TASK REQUIREMENTS.
Would you write out, word for word, each line of the records below from the top through the one holding "Nb12 -0.00045 0.00101 -0.00150"?
── SOURCE RECORDS ──
Nb18 moved by 0.01500 0.00000 0.00000
Sr1 -0.00345 -0.00020 0.00152
Sr2 0.00209 -0.00026 0.00362
Sr3 -0.00066 0.00037 0.00059
Sr4 0.00072 0.00016 -0.00007
Nb1 0.00263 -0.00022 0.00015
Nb2 0.00039 -0.00141 0.00058
Nb3 0.01625 0.00004 -0.00327
Nb4 0.01645 -0.00797 0.00930
Nb5 -0.00361 -0.00019 -0.00782
Nb6 -0.00257 -0.00020 0.00107
Nb7 0.00085 0.00314 -0.00148
Nb8 -0.01125 0.00019 0.00521
Nb9 -0.00744 0.00009 0.00244
Nb10 0.00056 0.00131 0.00159
Nb11 -0.00038 0.00002 -0.00056
Nb12 0.00108 0.00177 -0.00067
Nb13 0.07813 -0.00027 0.00780
Nb14 0.01630 0.00786 0.00981
Nb15 0.01220 0.00008 0.00020
Nb16 -0.00178 0.00024 -0.00136
Nb17 -0.00013 -0.00311 -0.00188
Nb18 -0.19085 -0.00007 0.01750
Nb19 -0.00798 0.00005 -0.00686
Nb20 0.00067 -0.00136 0.00188
Pt1 -0.00196 -0.00036 -0.00146
Pt2 0.01289 -0.01959 -0.01419
Pt3 -0.00142 -0.00346 -0.00169
Pt4 0.00150 0.00053 -0.00217
Pt5 0.01866 0.02060 0.01591
Pt6 0.01122 0.00666 -0.01652
Pt7 -0.00044 0.00072 -0.00150
Pt8 0.01237 0.01965 -0.01422
Pt9 -0.00147 0.00345 -0.00068
Pt10 0.00032 -0.00096 -0.00154
Pt11 0.01865 -0.02087 0.01547
Pt12 0.01144 -0.00645 -0.01669

Nb18 moved by -0.01500 0.00000 0.00000
Sr1 0.00270 -0.00020 0.00016
Sr2 -0.00150 -0.00012 -0.00248
Sr3 0.00217 0.00043 -0.00143
Sr4 -0.00216 -0.00003 -0.00154
Nb1 0.00212 -0.00007 0.00154
Nb2 -0.00148 -0.00061 -0.00023
Nb3 -0.01600 0.00008 0.00376
Nb4 -0.01493 0.00666 -0.00635
Nb5 0.00341 -0.00012 0.00600
Nb6 -0.00238 -0.00035 0.00094
Nb7 0.00056 0.00274 -0.00213
Nb8 0.01105 0.00026 -0.00435
Nb9 0.00735 0.00010 -0.00463
Nb10 -0.00063 0.00012 -0.00086
Nb11 -0.00035 0.00005 0.00169
Nb12 -0.00045 0.00101 -0.00150
Nb13 -0.07894 -0.00021 -0.00860
Nb14 -0.01510 -0.00697 -0.00607
Nb15 -0.01036 0.00010 -0.00105
Nb16 0.00193 0.00010 0.00207
Nb17 -0.00094 -0.00272 -0.00284
Nb18 0.19232 -0.00019 -0.01767
Nb19 0.00613 -0.00009 0.00428
Nb20 -0.00063 -0.00016 -0.00078
Pt1 -0.00053 0.00035 -0.00013
Pt2 -0.01208 0.02172 0.01799
Pt3 0.00108 -0.00363 -0.00306
Pt4 0.00109 0.00034 -0.00038
Pt5 -0.01953 -0.02141 -0.01558
Pt6 -0.01163 -0.00321 0.02201
Pt7 -0.00057 0.00020 -0.00010
Pt8 -0.01236 -0.02139 0.01799
Pt9 0.00095 0.00372 -0.00195
Pt10 0.00081 -0.00084 -0.00035
Pt11 -0.01965 0.02085 -0.01617
Pt12 -0.01148 0.00350 0.02184

Nb18 moved by 0.00000 0.01500 0.00000
Sr1 -0.00043 0.00248 0.00082
Sr2 0.00034 0.00246 0.00048
Sr3 0.00080 -0.00201 -0.00044
Sr4 -0.00070 -0.00324 -0.00076
Nb1 0.00238 0.00098 0.00078
Nb2 -0.00055 -0.00085 -0.00006
Nb3 0.00019 0.01993 0.00018
Nb4 -0.00393 0.01306 -0.00494
Nb5 0.00006 0.00398 -0.00079
Nb6 -0.00250 -0.00157 0.00104
Nb7 0.00086 0.00312 -0.00178
Nb8 -0.00014 0.05129 0.00074
Nb9 -0.00007 0.00768 -0.00101
Nb10 -0.00102 0.00074 0.00073
Nb11 -0.00036 0.00054 0.00076
Nb12 0.00036 0.00210 -0.00084
Nb13 -0.00053 -0.01922 -0.00050
Nb14 0.00516 0.01413 0.00822
Nb15 0.00072 -0.00976 -0.00055
Nb16 0.00003 -0.00213 0.00033
Nb17 -0.00065 -0.00227 -0.00254
Nb18 0.00045 -0.15887 0.00031
Nb19 -0.00090 -0.00419 -0.00114
Nb20 0.00103 -0.00060 0.00009
Pt1 -0.00151 0.00004 -0.00136
Pt2 -0.01658 0.01810 0.02221
Pt3 -0.00077 -0.00373 -0.00161
Pt4 0.00142 0.00043 -0.00092
Pt5 0.01860 0.02108 0.01701
Pt6 0.01302 0.00539 -0.01517
Pt7 -0.00024 0.00039 -0.00028
Pt8 0.01794 0.01526 -0.01861
Pt9 0.00036 0.00329 -0.00209
Pt10 0.00044 -0.00101 -0.00129
Pt11 -0.01997 0.02115 -0.01709
Pt12 -0.01329 0.00183 0.02007

Nb18 moved by 0.00000 -0.01500 0.00000
Sr1 -0.00033 -0.00288 0.00081
Sr2 0.00031 -0.00285 0.00061
Sr3 0.00068 0.00281 -0.00046
Sr4 -0.00073 0.00337 -0.00094
Nb1 0.00235 -0.00126 0.00091
Nb2 -0.00050 -0.00119 0.00044
Nb3 0.00022 -0.01982 0.00017
Nb4 0.00534 -0.01437 0.00777
Nb5 -0.00006 -0.00428 -0.00093
Nb6 -0.00245 0.00101 0.00089
Nb7 0.00055 0.00279 -0.00183
Nb8 -0.00012 -0.05084 0.00064
Nb9 -0.00012 -0.00749 -0.00102
Nb10 0.00097 0.00060 0.00000
Nb11 -0.00034 -0.00047 0.00038
Nb12 0.00031 0.00070 -0.00130
Nb13 -0.00044 0.01874 -0.00047
Nb14 -0.00407 -0.01326 -0.00459
Nb15 0.00089 0.00995 -0.00050
Nb16 0.00003 0.00248 0.00028
Nb17 -0.00040 -0.00361 -0.00217
Nb18 0.00034 0.15864 0.00065
Nb19 -0.00084 0.00416 -0.00114
Nb20 -0.00098 -0.00083 0.00101
Pt1 -0.00094 -0.00005 -0.00021
Pt2 0.01839 -0.01538 -0.01864
Pt3 0.00047 -0.00328 -0.00312
Pt4 0.00116 0.00044 -0.00161
Pt5 -0.01997 -0.02146 -0.01669
Pt6 -0.01348 -0.00150 0.02027
Pt7 -0.00078 0.00054 -0.00133
Pt8 -0.01694 -0.01759 0.02218
Pt9 -0.00084 0.00380 -0.00051
Pt10 0.00069 -0.00079 -0.00060
Pt11 0.01848 -0.02162 0.01639
Pt12 0.01318 -0.00521 -0.01531

Nb18 moved by 0.00152 0.00159 0.01484
Sr1 -0.00128 0.00001 0.00394
Sr2 0.00046 0.00015 0.00536
Sr3 0.00087 0.00016 0.01891
Sr4 -0.00022 -0.00031 0.00124
Nb1 0.00459 -0.00006 0.00029
Nb2 0.00005 -0.00031 0.00109
Nb3 0.00792 0.00215 -0.02139
Nb4 0.01165 -0.00582 0.01546
Nb5 -0.01022 0.00023 -0.00473
Nb6 -0.00378 -0.00036 -0.00075
Nb7 0.00162 0.00331 -0.00133
Nb8 0.00160 0.00559 -0.00495
Nb9 -0.00686 0.00087 0.00678
Nb10 -0.00082 0.00151 0.00166
Nb11 0.00057 0.00019 -0.00074
Nb12 0.00095 0.00073 0.00041
Nb13 -0.00059 -0.00228 -0.00939
Nb14 0.01241 0.00863 0.01724
Nb15 0.00255 -0.00099 0.00971
Nb16 -0.00008 -0.00013 -0.00329
Nb17 0.00025 -0.00316 -0.00171
Nb18 -0.00119 -0.01698 -0.13984
Nb19 0.00630 -0.00044 0.02267
Nb20 -0.00064 -0.00155 0.00193
Pt1 -0.00131 -0.00018 -0.00153
Pt2 -0.00888 0.01597 0.01473
Pt3 -0.00097 -0.00456 -0.00047
Pt4 0.00080 0.00015 -0.00153
Pt5 0.01746 0.02019 0.01870
Pt6 -0.01855 -0.00847 0.01259
Pt7 -0.00077 0.00070 -0.00112
Pt8 -0.00569 -0.01220 0.01044
Pt9 -0.00095 0.00450 0.00041
Pt10 0.00052 -0.00071 -0.00170
Pt11 0.01344 -0.01611 0.01480
Pt12 -0.02119 0.00956 0.01616

Nb18 moved by -0.00152 -0.00159 -0.01484
Sr1 0.00053 -0.00042 -0.00226
Sr2 0.00021 -0.00054 -0.00435
Sr3 0.00059 0.00066 -0.02055
Sr4 -0.00118 0.00045 -0.00283
Nb1 0.00021 -0.00021 0.00138
Nb2 -0.00112 -0.00175 -0.00071
Nb3 -0.00755 -0.00204 0.02157
Nb4 -0.01016 0.00463 -0.01250
Nb5 0.01009 -0.00053 0.00301
Nb6 -0.00121 -0.00019 0.00269
Nb7 -0.00021 0.00257 -0.00226
Nb8 -0.00186 -0.00511 0.00587
Nb9 0.00681 -0.00066 -0.00868
Nb10 0.00072 -0.00021 -0.00089
Nb11 -0.00128 -0.00013 0.00179
Nb12 -0.00029 0.00209 -0.00255
Nb13 -0.00048 0.00184 0.00839
Nb14 -0.01112 -0.00770 -0.01332
Nb15 -0.00079 0.00113 -0.01043
Nb16 0.00019 0.00048 0.00376
Nb17 -0.00132 -0.00269 -0.00301
Nb18 0.00292 0.01695 0.13787
Nb19 -0.00794 0.00039 -0.02394
Nb20 0.00064 0.00013 -0.00080
Pt1 -0.00116 0.00017 -0.00002
Pt2 0.00983 -0.01313 -0.01034
Pt3 0.00070 -0.00251 -0.00424
Pt4 0.00180 0.00072 -0.00102
Pt5 -0.01858 -0.02078 -0.01768
Pt6 0.01802 0.01203 -0.00801
Pt7 -0.00022 0.00022 -0.00048
Pt8 0.00564 0.00953 -0.00587
Pt9 0.00050 0.00264 -0.00299
Pt10 0.00061 -0.00108 -0.00019
Pt11 -0.01430 0.01555 -0.01456
Pt12 0.02077 -0.01250 -0.01180

Nb19 moved by 0.01500 0.00000 0.00000
Sr1 -0.00050 -0.00012 0.00090
Sr2 0.00068 -0.00016 0.00048
Sr3 0.00069 0.00031 -0.00047
Sr4 -0.00039 0.00000 -0.00098
Nb1 0.00508 -0.00016 0.01085
Nb2 -0.00020 -0.00261 -0.00099
Nb3 -0.00310 0.00006 0.01457
Nb4 0.02042 -0.01516 -0.01423
Nb5 0.01691 -0.00017 0.00932
Nb6 -0.00832 -0.00025 -0.00479
Nb7 0.00012 0.00312 -0.00188
Nb8 -0.00738 0.00024 -0.00538
Nb9 -0.00662 0.00015 -0.00964
Nb10 0.01459 0.00700 -0.00579
Nb11 0.00709 -0.00001 -0.00903
Nb12 0.00074 0.00305 -0.00224
Nb13 0.01097 -0.00022 -0.00111
Nb14 0.02036 0.01497 -0.01377
Nb15 0.05645 0.00006 -0.00950
Nb16 -0.00770 0.00022 -0.00158
Nb17 -0.00108 -0.00310 -0.00237
Nb18 -0.00694 -0.00016 0.00794
Nb19 -0.17834 0.00005 -0.00974
Nb20 0.01470 -0.00713 -0.00554
Pt1 -0.00118 0.00010 -0.00020
Pt2 -0.00080 0.00237 0.00270
Pt3 0.00524 -0.02027 0.00405
Pt4 0.00114 0.00040 -0.00125
Pt5 0.00102 0.00070 0.00099
Pt6 0.02054 0.01369 0.02107
Pt7 -0.00031 0.00040 -0.00074
Pt8 -0.00109 -0.00218 0.00263
Pt9 0.00515 0.02013 0.00511
Pt10 0.00047 -0.00084 -0.00080
Pt11 0.00089 -0.00107 0.00055
Pt12 0.02069 -0.01345 0.02088

Nb19 moved by -0.01500 0.00000 0.00000
Sr1 -0.00026 -0.00027 0.00079
Sr2 -0.00003 -0.00023 0.00052
Sr3 0.00074 0.00049 -0.00055
Sr4 -0.00099 0.00013 -0.00064
Nb1 -0.00017 -0.00013 -0.00940
Nb2 -0.00088 0.00055 0.00140
Nb3 0.00326 0.00006 -0.01422
Nb4 -0.01887 0.01385 0.01604
Nb5 -0.01699 -0.00014 -0.01115
Nb6 0.00328 -0.00031 0.00685
Nb7 0.00132 0.00275 -0.00172
Nb8 0.00703 0.00021 0.00608
Nb9 0.00635 0.00004 0.00736
Nb10 -0.01519 -0.00612 0.00703
Nb11 -0.00797 0.00007 0.01039
Nb12 -0.00010 -0.00023 0.00011
Nb13 -0.01151 -0.00025 -0.00016
Nb14 -0.01914 -0.01409 0.01638
Nb15 -0.05441 0.00012 0.00888
Nb16 0.00784 0.00011 0.00169
Nb17 0.00005 -0.00274 -0.00235
Nb18 0.00717 -0.00010 -0.00790
Nb19 0.17738 -0.00009 0.00932
Nb20 -0.01519 0.00616 0.00715
Pt1 -0.00130 -0.00011 -0.00141
Pt2 0.00148 0.00097 0.00175
Pt3 -0.00525 0.01288 -0.00845
Pt4 0.00145 0.00047 -0.00128
Pt5 -0.00137 -0.00044 0.00033
Pt6 -0.02109 -0.01053 -0.01742
Pt7 -0.00073 0.00052 -0.00088
Pt8 0.00100 -0.00077 0.00182
Pt9 -0.00533 -0.01266 -0.00738
Pt10 0.00066 -0.00095 -0.00115
Pt11 -0.00137 -0.00004 -0.00025
Pt12 -0.02088 0.01080 -0.01757

Nb19 moved by 0.00000 0.01500 0.00000
Sr1 -0.00036 0.00042 0.00077
Sr2 0.00038 0.00037 0.00055
Sr3 0.00067 0.00049 -0.00045
Sr4 -0.00072 0.00024 -0.00088
Nb1 0.00242 0.00302 0.00086
Nb2 -0.00130 0.00118 0.00177
Nb3 0.00015 0.00282 0.00013
Nb4 -0.01178 0.01857 0.01329
Nb5 -0.00005 0.00738 -0.00084
Nb6 -0.00250 0.00383 0.00088
Nb7 -0.00078 0.00170 -0.00389
Nb8 -0.00014 0.00916 0.00050
Nb9 -0.00011 0.04446 -0.00123
Nb10 0.01220 0.01808 -0.00874
Nb11 -0.00025 -0.00621 0.00046
Nb12 0.00102 0.00349 -0.00264
Nb13 -0.00036 -0.01008 -0.00040
Nb14 0.01320 0.01984 -0.01081
Nb15 0.00069 -0.00698 -0.00052
Nb16 0.00011 -0.00431 0.00025
Nb17 0.00100 -0.00427 -0.00025
Nb18 0.00012 -0.00430 -0.00004
Nb19 -0.00071 -0.15049 -0.00112
Nb20 -0.01273 0.01740 0.01014
Pt1 -0.00120 -0.00007 -0.00061
Pt2 0.00015 0.00081 0.00146
Pt3 -0.00975 0.00693 -0.01384
Pt4 0.00129 0.00041 -0.00126
Pt5 -0.00048 0.00095 0.00129
Pt6 0.01748 0.00826 0.01739
Pt7 -0.00051 0.00079 -0.00097
Pt8 0.00013 -0.00249 0.00288
Pt9 0.00987 0.01394 0.01086
Pt10 0.00053 -0.00009 -0.00098
Pt11 0.00012 0.00025 -0.00058
Pt12 -0.01784 0.00448 -0.01344

Nb19 moved by 0.00000 -0.01500 0.00000
Sr1 -0.00041 -0.00082 0.00092
Sr2 0.00028 -0.00075 0.00046
Sr3 0.00076 0.00032 -0.00057
Sr4 -0.00068 -0.00011 -0.00072
Nb1 0.00246 -0.00331 0.00082
Nb2 0.00015 -0.00315 -0.00136
Nb3 0.00036 -0.00271 0.00013
Nb4 0.01335 -0.01992 -0.01134
Nb5 0.00000 -0.00769 -0.00085
Nb6 -0.00255 -0.00439 0.00106
Nb7 0.00217 0.00418 0.00027
Nb8 -0.00010 -0.00871 0.00053
Nb9 -0.00015 -0.04427 -0.00112
Nb10 -0.01263 -0.01731 0.00986
Nb11 -0.00025 0.00627 0.00062
Nb12 -0.00045 -0.00076 0.00051
Nb13 -0.00025 0.00962 -0.00052
Nb14 -0.01196 -0.01891 0.01356
Nb15 0.00069 0.00716 -0.00049
Nb16 -0.00010 0.00466 0.00024
Nb17 -0.00209 -0.00158 -0.00449
Nb18 -0.00002 0.00405 -0.00008
Nb19 -0.00085 0.15044 -0.00100
Nb20 0.01241 -0.01827 -0.00865
Pt1 -0.00125 0.00007 -0.00102
Pt2 0.00050 0.00252 0.00295
Pt3 0.01007 -0.01397 0.00977
Pt4 0.00129 0.00046 -0.00128
Pt5 0.00016 -0.00066 -0.00004
Pt6 -0.01805 -0.00436 -0.01330
Pt7 -0.00050 0.00013 -0.00066
Pt8 -0.00027 -0.00046 0.00153
Pt9 -0.00973 -0.00681 -0.01280
Pt10 0.00060 -0.00170 -0.00095
Pt11 -0.00056 -0.00139 0.00082
Pt12 0.01763 -0.00787 0.01720

Nb19 moved by 0.00152 0.00159 0.01484
Sr1 -0.00049 -0.00022 0.00064
Sr2 0.00007 -0.00016 0.00050
Sr3 0.00067 0.00053 -0.00112
Sr4 -0.00090 0.00013 -0.00073
Nb1 0.01414 0.00021 0.00268
Nb2 0.00228 -0.00259 0.00252
Nb3 0.00509 0.00035 -0.00197
Nb4 -0.01124 0.00989 0.01941
Nb5 -0.00821 0.00065 -0.01085
Nb6 0.00097 0.00020 0.00556
Nb7 -0.00080 0.00178 0.00177
Nb8 0.00577 0.00111 0.00812
Nb9 -0.00834 0.00479 -0.00595
Nb10 -0.00926 -0.00741 0.01114
Nb11 -0.00636 -0.00068 0.00537
Nb12 0.00330 0.00340 0.00095
Nb13 0.00026 -0.00130 0.00935
Nb14 -0.00888 -0.00607 0.01739
Nb15 0.01542 -0.00062 -0.00843
Nb16 -0.00911 -0.00048 0.03515
Nb17 -0.00169 -0.00202 0.00166
Nb18 -0.00603 -0.00055 0.02418
Nb19 -0.02748 -0.01596 -0.17455
Nb20 -0.01188 0.01132 0.01335
Pt1 -0.00085 -0.00017 -0.00130
Pt2 0.00140 0.00085 0.00273
Pt3 0.00492 -0.02172 0.00114
Pt4 0.00108 0.00032 -0.00219
Pt5 -0.00019 0.00147 0.00108
Pt6 0.02564 0.01764 0.02050
Pt7 -0.00125 0.00065 -0.00110
Pt8 0.00112 -0.00083 0.00309
Pt9 0.00698 0.02396 0.00479
Pt10 0.00176 -0.00065 -0.00251
Pt11 -0.00014 -0.00174 0.00056
Pt12 0.02222 -0.01610 0.01709

Nb19 moved by -0.00152 -0.00159 -0.01484
Sr1 -0.00028 -0.00018 0.00106
Sr2 0.00057 -0.00023 0.00051
Sr3 0.00075 0.00027 0.00012
Sr4 -0.00049 0.00000 -0.00088
Nb1 -0.00921 -0.00045 -0.00110
Nb2 -0.00322 0.00050 -0.00205
Nb3 -0.00476 -0.00026 0.00235
Nb4 0.01286 -0.01118 -0.01770
Nb5 0.00823 -0.00096 0.00919
Nb6 -0.00612 -0.00073 -0.00344
Nb7 0.00217 0.00402 -0.00527
Nb8 -0.00606 -0.00069 -0.00734
Nb9 0.00806 -0.00459 0.00355
Nb10 0.00883 0.00836 -0.01012
Nb11 0.00551 0.00072 -0.00410
Nb12 -0.00252 -0.00055 -0.00301
Nb13 -0.00088 0.00088 -0.01058
Nb14 0.01003 0.00677 -0.01477
Nb15 -0.01391 0.00078 0.00719
Nb16 0.00899 0.00075 -0.03351
Nb17 0.00059 -0.00375 -0.00627
Nb18 0.00642 0.00034 -0.02519
Nb19 0.02749 0.01600 0.17393
Nb20 0.01148 -0.01230 -0.01192
Pt1 -0.00159 0.00017 -0.00037
Pt2 -0.00068 0.00246 0.00165
Pt3 -0.00490 0.01441 -0.00575
Pt4 0.00149 0.00055 -0.00032
Pt5 -0.00017 -0.00123 0.00015
Pt6 -0.02697 -0.01457 -0.01659
Pt7 0.00021 0.00027 -0.00051
Pt8 -0.00118 -0.00210 0.00129
Pt9 -0.00698 -0.01642 -0.00711
Pt10 -0.00057 -0.00113 0.00053
Pt11 -0.00033 0.00066 -0.00033
Pt12 -0.02284 0.01341 -0.01330

Nb20 moved by 0.01500 0.00000 0.00000
Sr1 0.00011 -0.00019 0.00100
Sr2 -0.00008 -0.00020 0.00036
Sr3 0.00100 0.00045 -0.00041
Sr4 -0.00080 -0.00002 -0.00094
Nb1 0.02408 -0.01467 -0.01495
Nb2 -0.00478 -0.00100 -0.00003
───
PROBLEM SOLUTION.
Nb18 moved by 0.01500 0.00000 0.00000
Sr1 -0.00345 -0.00020 0.00152
Sr2 0.00209 -0.00026 0.00362
Sr3 -0.00066 0.00037 0.00059
Sr4 0.00072 0.00016 -0.00007
Nb1 0.00263 -0.00022 0.00015
Nb2 0.00039 -0.00141 0.00058
Nb3 0.01625 0.00004 -0.00327
Nb4 0.01645 -0.00797 0.00930
Nb5 -0.00361 -0.00019 -0.00782
Nb6 -0.00257 -0.00020 0.00107
Nb7 0.00085 0.00314 -0.00148
Nb8 -0.01125 0.00019 0.00521
Nb9 -0.00744 0.00009 0.00244
Nb10 0.00056 0.00131 0.00159
Nb11 -0.00038 0.00002 -0.00056
Nb12 0.00108 0.00177 -0.00067
Nb13 0.07813 -0.00027 0.00780
Nb14 0.01630 0.00786 0.00981
Nb15 0.01220 0.00008 0.00020
Nb16 -0.00178 0.00024 -0.00136
Nb17 -0.00013 -0.00311 -0.00188
Nb18 -0.19085 -0.00007 0.01750
Nb19 -0.00798 0.00005 -0.00686
Nb20 0.00067 -0.00136 0.00188
Pt1 -0.00196 -0.00036 -0.00146
Pt2 0.01289 -0.01959 -0.01419
Pt3 -0.00142 -0.00346 -0.00169
Pt4 0.00150 0.00053 -0.00217
Pt5 0.01866 0.02060 0.01591
Pt6 0.01122 0.00666 -0.01652
Pt7 -0.00044 0.00072 -0.00150
Pt8 0.01237 0.01965 -0.01422
Pt9 -0.00147 0.00345 -0.00068
Pt10 0.00032 -0.00096 -0.00154
Pt11 0.01865 -0.02087 0.01547
Pt12 0.01144 -0.00645 -0.01669

Nb18 moved by -0.01500 0.00000 0.00000
Sr1 0.00270 -0.00020 0.00016
Sr2 -0.00150 -0.00012 -0.00248
Sr3 0.00217 0.00043 -0.00143
Sr4 -0.00216 -0.00003 -0.00154
Nb1 0.00212 -0.00007 0.00154
Nb2 -0.00148 -0.00061 -0.00023
Nb3 -0.01600 0.00008 0.00376
Nb4 -0.01493 0.00666 -0.00635
Nb5 0.00341 -0.00012 0.00600
Nb6 -0.00238 -0.00035 0.00094
Nb7 0.00056 0.00274 -0.00213
Nb8 0.01105 0.00026 -0.00435
Nb9 0.00735 0.00010 -0.00463
Nb10 -0.00063 0.00012 -0.00086
Nb11 -0.00035 0.00005 0.00169
Nb12 -0.00045 0.00101 -0.00150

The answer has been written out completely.